* Task to carry out
Pick every line from the data below that contains the string "potential" and copy it.

* Task inputs

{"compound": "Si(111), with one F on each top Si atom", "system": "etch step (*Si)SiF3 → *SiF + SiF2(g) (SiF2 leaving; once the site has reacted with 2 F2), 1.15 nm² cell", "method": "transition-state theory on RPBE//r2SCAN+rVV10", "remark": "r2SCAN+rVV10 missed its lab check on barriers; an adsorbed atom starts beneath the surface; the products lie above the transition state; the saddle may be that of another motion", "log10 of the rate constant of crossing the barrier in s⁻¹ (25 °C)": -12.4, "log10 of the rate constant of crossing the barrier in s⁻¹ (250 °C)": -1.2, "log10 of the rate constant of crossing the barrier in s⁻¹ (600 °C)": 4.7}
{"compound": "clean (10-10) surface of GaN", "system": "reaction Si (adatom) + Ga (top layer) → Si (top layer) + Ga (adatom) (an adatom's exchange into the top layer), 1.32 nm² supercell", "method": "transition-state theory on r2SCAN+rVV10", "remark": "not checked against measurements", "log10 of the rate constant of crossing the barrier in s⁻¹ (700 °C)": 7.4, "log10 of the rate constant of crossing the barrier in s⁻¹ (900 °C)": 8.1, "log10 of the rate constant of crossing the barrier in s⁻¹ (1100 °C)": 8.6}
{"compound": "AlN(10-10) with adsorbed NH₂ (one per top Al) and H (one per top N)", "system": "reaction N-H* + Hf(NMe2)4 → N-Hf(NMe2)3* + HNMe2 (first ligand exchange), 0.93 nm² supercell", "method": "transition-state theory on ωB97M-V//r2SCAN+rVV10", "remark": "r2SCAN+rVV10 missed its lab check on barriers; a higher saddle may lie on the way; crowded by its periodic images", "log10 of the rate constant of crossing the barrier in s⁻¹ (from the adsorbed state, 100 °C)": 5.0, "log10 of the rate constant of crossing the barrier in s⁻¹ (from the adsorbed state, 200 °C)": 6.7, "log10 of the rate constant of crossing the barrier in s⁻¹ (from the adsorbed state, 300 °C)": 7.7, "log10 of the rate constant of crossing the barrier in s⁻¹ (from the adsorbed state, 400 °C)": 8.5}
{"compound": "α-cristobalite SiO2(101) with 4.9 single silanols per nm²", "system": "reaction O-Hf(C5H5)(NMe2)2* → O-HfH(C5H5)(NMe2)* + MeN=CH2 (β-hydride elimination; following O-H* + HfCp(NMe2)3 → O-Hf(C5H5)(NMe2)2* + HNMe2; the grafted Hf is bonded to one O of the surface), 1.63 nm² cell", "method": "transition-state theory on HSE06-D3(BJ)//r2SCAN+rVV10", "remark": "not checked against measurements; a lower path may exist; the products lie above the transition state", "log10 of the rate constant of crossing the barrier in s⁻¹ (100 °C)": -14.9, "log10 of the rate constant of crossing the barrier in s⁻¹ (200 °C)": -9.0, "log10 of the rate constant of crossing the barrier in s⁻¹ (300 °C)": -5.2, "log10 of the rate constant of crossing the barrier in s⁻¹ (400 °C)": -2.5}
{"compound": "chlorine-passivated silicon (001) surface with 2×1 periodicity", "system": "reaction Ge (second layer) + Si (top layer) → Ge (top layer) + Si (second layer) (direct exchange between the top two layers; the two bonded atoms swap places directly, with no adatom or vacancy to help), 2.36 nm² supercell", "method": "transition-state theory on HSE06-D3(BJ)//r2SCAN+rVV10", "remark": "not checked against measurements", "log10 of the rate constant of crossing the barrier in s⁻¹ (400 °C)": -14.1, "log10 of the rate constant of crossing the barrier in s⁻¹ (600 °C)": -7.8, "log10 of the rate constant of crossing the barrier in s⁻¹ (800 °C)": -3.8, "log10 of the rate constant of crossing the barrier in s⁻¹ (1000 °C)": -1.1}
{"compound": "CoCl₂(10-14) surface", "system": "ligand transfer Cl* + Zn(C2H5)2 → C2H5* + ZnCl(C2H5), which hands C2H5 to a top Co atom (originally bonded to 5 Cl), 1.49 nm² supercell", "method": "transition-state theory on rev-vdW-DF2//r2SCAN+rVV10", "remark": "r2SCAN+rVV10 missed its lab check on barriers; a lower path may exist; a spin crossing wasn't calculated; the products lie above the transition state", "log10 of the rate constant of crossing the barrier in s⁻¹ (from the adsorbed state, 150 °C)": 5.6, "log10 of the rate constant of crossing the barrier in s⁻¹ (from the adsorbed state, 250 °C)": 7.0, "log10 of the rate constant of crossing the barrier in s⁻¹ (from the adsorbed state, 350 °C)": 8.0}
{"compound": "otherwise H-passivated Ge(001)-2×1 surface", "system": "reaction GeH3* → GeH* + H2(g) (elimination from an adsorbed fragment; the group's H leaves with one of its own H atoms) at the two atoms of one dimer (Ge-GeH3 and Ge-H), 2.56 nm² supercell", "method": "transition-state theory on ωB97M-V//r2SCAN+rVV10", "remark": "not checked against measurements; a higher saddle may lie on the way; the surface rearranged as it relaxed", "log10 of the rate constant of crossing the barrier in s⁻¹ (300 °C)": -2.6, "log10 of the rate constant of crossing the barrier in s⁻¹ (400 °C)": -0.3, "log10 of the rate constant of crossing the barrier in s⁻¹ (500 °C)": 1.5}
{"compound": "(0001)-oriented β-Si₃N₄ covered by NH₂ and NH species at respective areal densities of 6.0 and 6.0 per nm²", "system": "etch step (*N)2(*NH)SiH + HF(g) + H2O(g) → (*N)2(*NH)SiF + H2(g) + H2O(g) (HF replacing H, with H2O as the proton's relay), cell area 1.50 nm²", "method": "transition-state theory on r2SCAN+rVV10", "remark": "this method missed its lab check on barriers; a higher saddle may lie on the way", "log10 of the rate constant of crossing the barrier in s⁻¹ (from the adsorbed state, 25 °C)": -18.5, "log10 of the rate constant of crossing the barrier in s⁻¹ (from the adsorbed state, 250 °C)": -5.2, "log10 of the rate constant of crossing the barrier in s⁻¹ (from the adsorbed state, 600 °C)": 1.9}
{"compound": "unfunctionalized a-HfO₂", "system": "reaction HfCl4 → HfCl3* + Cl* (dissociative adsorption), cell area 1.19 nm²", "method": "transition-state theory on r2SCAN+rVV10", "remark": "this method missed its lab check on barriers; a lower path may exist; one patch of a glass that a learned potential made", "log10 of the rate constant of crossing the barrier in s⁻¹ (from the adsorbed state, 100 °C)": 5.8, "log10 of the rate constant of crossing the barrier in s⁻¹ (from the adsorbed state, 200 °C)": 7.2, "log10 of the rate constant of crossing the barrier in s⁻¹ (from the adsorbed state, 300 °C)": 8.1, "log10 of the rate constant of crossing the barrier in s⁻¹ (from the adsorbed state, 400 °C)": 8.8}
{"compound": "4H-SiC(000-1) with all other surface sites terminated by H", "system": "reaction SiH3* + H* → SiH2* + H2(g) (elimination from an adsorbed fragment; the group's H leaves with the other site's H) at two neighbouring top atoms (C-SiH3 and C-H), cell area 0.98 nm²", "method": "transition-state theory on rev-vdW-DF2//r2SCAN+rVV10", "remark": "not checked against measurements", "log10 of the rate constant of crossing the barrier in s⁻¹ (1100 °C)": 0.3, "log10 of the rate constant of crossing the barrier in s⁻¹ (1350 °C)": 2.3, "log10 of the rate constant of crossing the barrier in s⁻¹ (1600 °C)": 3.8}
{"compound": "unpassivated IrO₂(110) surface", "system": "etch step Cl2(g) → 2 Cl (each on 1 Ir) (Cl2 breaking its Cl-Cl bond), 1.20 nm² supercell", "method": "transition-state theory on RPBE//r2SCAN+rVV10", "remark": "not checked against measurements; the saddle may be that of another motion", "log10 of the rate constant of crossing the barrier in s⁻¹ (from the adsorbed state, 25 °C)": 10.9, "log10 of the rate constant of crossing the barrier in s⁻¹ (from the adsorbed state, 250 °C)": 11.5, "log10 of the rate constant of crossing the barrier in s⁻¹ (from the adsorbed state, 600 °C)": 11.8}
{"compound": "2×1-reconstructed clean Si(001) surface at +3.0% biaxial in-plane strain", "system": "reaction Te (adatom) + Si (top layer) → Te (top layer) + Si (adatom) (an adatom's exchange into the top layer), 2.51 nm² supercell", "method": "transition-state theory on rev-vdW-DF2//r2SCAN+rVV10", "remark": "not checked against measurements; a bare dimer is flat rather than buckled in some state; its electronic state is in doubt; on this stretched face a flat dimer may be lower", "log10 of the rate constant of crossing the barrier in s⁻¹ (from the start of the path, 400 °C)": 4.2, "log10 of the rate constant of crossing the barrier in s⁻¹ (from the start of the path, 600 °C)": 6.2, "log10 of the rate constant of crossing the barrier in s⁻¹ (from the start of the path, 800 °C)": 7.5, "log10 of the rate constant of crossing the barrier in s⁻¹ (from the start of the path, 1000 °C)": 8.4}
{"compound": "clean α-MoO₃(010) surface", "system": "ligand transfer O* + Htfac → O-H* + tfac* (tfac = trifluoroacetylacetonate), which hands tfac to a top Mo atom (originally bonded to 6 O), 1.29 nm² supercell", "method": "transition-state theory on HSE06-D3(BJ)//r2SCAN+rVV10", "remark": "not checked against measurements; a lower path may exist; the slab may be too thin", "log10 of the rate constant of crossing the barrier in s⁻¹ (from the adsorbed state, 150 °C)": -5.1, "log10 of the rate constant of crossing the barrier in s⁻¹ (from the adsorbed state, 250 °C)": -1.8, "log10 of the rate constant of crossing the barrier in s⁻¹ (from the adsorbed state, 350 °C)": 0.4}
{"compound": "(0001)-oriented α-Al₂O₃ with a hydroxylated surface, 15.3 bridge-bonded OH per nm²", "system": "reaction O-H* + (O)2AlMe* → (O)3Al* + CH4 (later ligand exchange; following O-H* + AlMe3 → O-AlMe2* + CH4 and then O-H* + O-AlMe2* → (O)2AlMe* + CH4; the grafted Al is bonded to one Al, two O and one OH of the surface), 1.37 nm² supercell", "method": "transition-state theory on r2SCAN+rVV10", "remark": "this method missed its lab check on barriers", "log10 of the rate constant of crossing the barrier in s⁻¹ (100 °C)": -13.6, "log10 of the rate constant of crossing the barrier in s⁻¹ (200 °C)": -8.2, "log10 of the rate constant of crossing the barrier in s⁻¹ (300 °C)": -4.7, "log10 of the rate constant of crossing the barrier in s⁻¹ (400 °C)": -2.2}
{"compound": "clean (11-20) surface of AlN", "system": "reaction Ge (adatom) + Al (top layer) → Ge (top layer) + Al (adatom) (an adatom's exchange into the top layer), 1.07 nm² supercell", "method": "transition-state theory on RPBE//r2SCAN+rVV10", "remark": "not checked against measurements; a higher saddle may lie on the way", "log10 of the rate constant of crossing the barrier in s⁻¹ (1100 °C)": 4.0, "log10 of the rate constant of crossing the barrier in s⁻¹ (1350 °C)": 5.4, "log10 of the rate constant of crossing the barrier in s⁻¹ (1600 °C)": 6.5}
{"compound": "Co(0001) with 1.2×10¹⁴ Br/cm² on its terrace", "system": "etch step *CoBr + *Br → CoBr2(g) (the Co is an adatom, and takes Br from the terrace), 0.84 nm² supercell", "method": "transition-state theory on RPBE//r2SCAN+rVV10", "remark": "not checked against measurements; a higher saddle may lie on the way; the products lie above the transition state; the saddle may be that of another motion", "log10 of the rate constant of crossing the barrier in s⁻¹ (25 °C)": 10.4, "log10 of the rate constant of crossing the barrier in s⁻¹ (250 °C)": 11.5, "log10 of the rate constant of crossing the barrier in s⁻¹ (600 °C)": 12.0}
==
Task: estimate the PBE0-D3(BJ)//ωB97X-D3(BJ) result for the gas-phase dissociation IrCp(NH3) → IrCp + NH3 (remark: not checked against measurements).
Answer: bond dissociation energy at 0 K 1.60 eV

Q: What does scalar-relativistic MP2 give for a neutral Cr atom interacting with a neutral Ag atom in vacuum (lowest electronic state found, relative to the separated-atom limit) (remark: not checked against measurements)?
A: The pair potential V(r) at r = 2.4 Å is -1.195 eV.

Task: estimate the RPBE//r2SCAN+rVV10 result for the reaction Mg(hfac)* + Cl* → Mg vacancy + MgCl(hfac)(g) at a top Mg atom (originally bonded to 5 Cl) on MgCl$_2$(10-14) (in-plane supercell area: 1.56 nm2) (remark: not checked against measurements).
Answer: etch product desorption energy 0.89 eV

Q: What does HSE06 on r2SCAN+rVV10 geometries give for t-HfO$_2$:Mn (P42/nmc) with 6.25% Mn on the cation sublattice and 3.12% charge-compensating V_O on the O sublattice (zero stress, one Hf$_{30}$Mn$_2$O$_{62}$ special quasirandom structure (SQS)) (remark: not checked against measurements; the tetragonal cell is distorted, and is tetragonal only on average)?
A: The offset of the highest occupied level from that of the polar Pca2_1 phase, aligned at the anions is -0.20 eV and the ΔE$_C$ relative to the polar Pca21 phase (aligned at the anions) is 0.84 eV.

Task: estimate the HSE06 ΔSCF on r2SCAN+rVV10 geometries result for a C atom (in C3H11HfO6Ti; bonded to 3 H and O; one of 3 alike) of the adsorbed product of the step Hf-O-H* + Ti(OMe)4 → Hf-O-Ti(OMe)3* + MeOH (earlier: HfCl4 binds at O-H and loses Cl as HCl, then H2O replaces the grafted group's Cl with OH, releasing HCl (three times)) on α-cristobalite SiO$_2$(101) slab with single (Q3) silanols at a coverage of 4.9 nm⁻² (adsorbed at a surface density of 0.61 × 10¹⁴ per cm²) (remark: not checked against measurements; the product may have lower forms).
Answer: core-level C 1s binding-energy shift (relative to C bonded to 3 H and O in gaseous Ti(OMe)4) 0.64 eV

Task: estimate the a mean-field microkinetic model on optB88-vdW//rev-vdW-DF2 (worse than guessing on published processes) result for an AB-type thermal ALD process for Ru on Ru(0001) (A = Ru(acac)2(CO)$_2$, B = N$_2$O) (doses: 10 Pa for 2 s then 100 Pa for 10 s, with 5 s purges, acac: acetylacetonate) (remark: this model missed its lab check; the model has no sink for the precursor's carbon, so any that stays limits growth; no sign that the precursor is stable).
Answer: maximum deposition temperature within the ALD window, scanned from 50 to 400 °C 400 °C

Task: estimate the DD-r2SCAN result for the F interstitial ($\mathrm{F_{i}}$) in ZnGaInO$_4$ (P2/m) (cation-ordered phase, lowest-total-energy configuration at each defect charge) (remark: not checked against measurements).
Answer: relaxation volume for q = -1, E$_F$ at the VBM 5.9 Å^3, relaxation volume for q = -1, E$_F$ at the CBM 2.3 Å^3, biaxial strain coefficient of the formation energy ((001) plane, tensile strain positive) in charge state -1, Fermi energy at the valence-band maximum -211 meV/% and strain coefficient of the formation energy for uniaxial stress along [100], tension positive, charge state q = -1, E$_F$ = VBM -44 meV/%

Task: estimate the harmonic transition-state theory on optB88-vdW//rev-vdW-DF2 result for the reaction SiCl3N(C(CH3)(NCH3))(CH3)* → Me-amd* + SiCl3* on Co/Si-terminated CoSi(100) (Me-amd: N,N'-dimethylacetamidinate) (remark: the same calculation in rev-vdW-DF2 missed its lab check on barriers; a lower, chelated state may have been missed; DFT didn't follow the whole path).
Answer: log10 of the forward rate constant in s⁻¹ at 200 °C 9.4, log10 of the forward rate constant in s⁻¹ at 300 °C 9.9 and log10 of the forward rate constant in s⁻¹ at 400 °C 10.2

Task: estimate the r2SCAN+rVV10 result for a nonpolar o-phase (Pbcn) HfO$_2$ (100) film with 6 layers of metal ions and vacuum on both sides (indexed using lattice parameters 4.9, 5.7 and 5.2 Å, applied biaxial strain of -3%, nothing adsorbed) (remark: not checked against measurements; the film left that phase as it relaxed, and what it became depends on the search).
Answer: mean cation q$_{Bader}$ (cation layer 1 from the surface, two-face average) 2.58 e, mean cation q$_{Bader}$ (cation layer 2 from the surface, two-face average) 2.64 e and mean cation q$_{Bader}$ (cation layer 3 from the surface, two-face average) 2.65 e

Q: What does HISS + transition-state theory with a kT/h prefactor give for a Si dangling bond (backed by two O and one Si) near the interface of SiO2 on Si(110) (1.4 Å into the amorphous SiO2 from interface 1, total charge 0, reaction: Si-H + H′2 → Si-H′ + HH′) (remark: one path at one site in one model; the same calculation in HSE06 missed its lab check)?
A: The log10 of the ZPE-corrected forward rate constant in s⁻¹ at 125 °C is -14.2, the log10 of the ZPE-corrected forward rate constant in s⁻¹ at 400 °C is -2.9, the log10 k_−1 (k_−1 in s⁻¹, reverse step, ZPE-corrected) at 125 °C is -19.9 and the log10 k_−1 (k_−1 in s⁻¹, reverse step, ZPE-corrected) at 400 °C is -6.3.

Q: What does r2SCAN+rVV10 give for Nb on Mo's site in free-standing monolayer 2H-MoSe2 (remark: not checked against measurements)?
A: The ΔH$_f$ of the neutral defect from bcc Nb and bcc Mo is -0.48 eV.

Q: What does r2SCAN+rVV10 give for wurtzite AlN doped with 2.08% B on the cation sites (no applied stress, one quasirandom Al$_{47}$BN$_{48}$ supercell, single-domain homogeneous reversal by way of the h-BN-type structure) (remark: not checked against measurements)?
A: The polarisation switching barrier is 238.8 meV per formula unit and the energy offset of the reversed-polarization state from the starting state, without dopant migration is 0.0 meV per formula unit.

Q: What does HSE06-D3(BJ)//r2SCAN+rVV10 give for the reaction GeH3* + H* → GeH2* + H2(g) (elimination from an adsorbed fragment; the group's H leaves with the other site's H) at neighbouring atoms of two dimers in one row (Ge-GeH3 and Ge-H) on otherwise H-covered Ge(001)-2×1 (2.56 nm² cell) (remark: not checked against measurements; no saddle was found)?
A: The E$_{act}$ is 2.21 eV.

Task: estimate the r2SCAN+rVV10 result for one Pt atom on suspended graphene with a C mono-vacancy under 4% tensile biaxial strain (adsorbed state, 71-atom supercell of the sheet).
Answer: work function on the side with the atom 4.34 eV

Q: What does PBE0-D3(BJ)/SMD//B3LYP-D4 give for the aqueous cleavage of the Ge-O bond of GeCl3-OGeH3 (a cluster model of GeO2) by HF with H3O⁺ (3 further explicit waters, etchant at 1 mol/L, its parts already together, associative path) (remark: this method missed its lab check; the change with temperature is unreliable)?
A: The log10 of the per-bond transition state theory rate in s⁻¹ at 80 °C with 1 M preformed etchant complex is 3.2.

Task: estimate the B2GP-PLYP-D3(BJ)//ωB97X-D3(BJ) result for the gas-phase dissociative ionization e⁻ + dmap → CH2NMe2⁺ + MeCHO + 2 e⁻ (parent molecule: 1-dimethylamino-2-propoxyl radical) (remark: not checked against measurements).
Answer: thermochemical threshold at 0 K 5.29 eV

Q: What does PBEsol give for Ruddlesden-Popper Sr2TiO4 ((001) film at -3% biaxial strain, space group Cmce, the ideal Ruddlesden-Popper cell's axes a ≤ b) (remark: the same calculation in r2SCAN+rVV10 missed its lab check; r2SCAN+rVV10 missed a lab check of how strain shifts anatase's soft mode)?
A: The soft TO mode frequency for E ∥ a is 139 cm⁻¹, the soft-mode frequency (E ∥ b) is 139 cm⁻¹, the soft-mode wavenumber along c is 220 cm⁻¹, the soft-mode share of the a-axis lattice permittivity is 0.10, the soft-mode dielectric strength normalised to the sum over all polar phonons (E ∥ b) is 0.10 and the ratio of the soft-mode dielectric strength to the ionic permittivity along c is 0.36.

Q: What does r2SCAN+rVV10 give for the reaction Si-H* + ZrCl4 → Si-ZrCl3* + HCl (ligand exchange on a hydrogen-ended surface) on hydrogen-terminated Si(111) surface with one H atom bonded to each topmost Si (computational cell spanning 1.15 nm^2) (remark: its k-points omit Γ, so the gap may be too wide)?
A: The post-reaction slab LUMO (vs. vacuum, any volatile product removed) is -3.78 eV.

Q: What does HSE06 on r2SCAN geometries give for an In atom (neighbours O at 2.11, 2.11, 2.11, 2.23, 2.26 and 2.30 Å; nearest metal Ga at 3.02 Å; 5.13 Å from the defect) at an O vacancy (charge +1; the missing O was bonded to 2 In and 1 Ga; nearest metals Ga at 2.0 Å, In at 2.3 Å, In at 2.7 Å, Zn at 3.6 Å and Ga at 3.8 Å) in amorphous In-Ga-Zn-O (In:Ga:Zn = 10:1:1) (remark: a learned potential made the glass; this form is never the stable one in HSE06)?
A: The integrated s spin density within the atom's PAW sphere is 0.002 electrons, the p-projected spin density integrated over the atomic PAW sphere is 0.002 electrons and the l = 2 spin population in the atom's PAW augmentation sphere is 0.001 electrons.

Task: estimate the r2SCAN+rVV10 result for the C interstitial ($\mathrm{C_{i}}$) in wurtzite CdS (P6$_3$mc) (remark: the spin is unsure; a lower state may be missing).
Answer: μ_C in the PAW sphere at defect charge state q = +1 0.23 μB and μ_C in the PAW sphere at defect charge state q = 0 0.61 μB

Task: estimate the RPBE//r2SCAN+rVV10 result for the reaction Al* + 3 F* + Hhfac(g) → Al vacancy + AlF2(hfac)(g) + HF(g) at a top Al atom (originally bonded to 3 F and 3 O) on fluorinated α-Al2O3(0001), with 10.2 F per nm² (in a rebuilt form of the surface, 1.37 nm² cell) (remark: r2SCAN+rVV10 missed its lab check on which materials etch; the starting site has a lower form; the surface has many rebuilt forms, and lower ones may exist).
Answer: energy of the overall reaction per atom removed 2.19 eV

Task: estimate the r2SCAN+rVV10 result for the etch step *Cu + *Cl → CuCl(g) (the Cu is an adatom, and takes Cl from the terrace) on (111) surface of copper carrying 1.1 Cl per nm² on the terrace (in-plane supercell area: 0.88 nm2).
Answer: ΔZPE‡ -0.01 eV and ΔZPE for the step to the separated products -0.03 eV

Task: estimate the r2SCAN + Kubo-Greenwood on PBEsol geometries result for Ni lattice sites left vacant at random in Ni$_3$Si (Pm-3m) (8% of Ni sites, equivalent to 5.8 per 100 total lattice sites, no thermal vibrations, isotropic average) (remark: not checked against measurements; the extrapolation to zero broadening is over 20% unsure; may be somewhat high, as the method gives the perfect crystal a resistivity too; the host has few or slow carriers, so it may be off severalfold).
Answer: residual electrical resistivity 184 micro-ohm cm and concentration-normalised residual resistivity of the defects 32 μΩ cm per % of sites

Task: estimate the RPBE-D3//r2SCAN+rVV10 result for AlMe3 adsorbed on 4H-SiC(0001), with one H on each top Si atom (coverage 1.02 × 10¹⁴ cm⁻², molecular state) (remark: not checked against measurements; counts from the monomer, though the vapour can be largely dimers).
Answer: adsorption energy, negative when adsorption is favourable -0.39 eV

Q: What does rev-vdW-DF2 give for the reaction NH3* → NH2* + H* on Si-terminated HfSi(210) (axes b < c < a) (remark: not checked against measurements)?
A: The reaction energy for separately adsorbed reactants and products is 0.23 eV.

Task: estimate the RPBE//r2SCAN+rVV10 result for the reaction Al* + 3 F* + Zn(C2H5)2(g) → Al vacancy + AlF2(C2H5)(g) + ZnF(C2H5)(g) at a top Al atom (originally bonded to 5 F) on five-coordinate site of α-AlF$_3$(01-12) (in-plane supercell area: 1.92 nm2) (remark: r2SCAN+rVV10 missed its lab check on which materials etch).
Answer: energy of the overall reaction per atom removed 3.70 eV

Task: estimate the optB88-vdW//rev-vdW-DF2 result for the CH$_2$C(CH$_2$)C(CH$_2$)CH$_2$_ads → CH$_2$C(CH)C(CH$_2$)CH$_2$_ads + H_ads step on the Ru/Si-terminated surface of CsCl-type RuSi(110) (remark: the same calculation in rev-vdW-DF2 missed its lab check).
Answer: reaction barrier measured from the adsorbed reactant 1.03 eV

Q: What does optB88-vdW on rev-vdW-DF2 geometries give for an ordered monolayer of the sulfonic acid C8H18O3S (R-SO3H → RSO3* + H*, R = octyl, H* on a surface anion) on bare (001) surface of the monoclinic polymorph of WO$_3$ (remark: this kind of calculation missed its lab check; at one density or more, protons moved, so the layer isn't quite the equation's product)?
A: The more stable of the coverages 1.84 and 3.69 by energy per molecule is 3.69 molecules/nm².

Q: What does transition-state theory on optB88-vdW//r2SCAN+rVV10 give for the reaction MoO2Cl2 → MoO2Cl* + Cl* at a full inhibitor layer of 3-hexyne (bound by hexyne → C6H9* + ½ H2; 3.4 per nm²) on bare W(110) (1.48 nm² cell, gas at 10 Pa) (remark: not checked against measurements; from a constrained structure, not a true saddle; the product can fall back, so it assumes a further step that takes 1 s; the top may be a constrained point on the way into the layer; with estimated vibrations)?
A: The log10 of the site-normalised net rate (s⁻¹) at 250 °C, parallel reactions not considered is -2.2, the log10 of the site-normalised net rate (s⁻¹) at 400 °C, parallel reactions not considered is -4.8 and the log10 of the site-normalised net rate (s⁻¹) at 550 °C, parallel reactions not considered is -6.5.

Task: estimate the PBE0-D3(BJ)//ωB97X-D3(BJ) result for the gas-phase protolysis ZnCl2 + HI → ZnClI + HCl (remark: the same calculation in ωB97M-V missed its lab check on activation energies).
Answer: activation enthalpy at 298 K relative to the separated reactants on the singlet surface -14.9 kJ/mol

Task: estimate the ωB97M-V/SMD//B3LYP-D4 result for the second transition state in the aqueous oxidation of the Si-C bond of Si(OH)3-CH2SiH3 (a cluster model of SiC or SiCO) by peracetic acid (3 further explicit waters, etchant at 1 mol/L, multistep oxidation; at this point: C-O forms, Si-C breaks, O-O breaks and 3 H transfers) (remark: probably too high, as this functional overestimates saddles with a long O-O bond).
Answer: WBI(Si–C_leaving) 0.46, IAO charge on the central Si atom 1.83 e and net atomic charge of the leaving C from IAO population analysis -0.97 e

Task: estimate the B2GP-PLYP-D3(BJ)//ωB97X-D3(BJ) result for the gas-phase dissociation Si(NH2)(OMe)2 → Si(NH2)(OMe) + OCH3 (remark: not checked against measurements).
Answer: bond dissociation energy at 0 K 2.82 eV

* Task result
{"compound": "unfunctionalized a-HfO₂", "system": "reaction HfCl4 → HfCl3* + Cl* (dissociative adsorption), cell area 1.19 nm²", "method": "transition-state theory on r2SCAN+rVV10", "remark": "this method missed its lab check on barriers; a lower path may exist; one patch of a glass that a learned potential made", "log10 of the rate constant of crossing the barrier in s⁻¹ (from the adsorbed state, 100 °C)": 5.8, "log10 of the rate constant of crossing the barrier in s⁻¹ (from the adsorbed state, 200 °C)": 7.2, "log10 of the rate constant of crossing the barrier in s⁻¹ (from the adsorbed state, 300 °C)": 8.1, "log10 of the rate constant of crossing the barrier in s⁻¹ (from the adsorbed state, 400 °C)": 8.8}
A: The pair potential V(r) at r = 2.4 Å is -1.195 eV.
Q: What does HSE06 on r2SCAN geometries give for an In atom (neighbours O at 2.11, 2.11, 2.11, 2.23, 2.26 and 2.30 Å; nearest metal Ga at 3.02 Å; 5.13 Å from the defect) at an O vacancy (charge +1; the missing O was bonded to 2 In and 1 Ga; nearest metals Ga at 2.0 Å, In at 2.3 Å, In at 2.7 Å, Zn at 3.6 Å and Ga at 3.8 Å) in amorphous In-Ga-Zn-O (In:Ga:Zn = 10:1:1) (remark: a learned potential made the glass; this form is never the stable one in HSE06)?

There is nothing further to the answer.